From the records below, extract only the lines running from the line with "F-43m BP(110) on" to the line with "ML-r2SCAN gives the", both lines included, reproducing them exactly.

Stored items
· · · · · · ·

compound & method & remark & ideal work of separation (W$_{sep}$) [J/m^2] \\
\hline
F-43m BP(110) on F-43m CdS(110) & ML-r2SCAN+rVV10 & this method failed a lab check & 0.96 \\
Fm-3m InTe(111) on C2/m Ga4GeO8(20-1) & ML-r2SCAN+rVV10 & this method failed a lab check & 0.40 \\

ML-r2SCAN gives the (01-12) surface of trigonal Ti3C2N [P-3m1, no. 164] a vacuum work function of 3.71 eV. ML-r2SCAN predicts that the (101) surface of tetragonal palladium arsenide (Pd4As) [P-42_1c, no. 114] has a vacuum work function of 4.77 eV.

{"compound": "LiBr(100) (Fm3̄m) on top of NdSb(100) (Fm3̄m)", "method": "ML-r2SCAN+rVV10", "remark": "this method failed a lab check", "work of separation [J/m²]": 0.42}
{"compound": "BeS(110) (F4̄3m) on top of KTaO₃(110) (Pm3̄m)", "method": "ML-r2SCAN+rVV10", "remark": "this method failed a lab check", "work of separation [J/m²]": 1.05}
{"compound": "RhF₃(011̄2) (R3̄c) on top of BAs(110) (F4̄3m)", "method": "ML-r2SCAN+rVV10", "remark": "this method failed a lab check", "work of separation [J/m²]": 2.16}
{"compound": "I-42d ZnGeAs2(101) on Fm-3m PbSe(100)", "method": "ML-r2SCAN+rVV10", "remark": "this method failed a lab check", "work of separation [J/m²]": 0.47}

· · · · · · ·

**FINISHED TASK:**
F-43m BP(110) on F-43m CdS(110) & ML-r2SCAN+rVV10 & this method failed a lab check & 0.96 \\
Fm-3m InTe(111) on C2/m Ga4GeO8(20-1) & ML-r2SCAN+rVV10 & this method failed a lab check & 0.40 \\

ML-r2SCAN gives the (01-12) surface of trigonal Ti3C2N [P-3m1, no. 164] a vacuum work function of 3.71 eV. ML-r2SCAN predicts that the (101) surface of tetragonal palladium arsenide (Pd4As) [P-42_1c, no. 114] has a vacuum work function of 4.77 eV.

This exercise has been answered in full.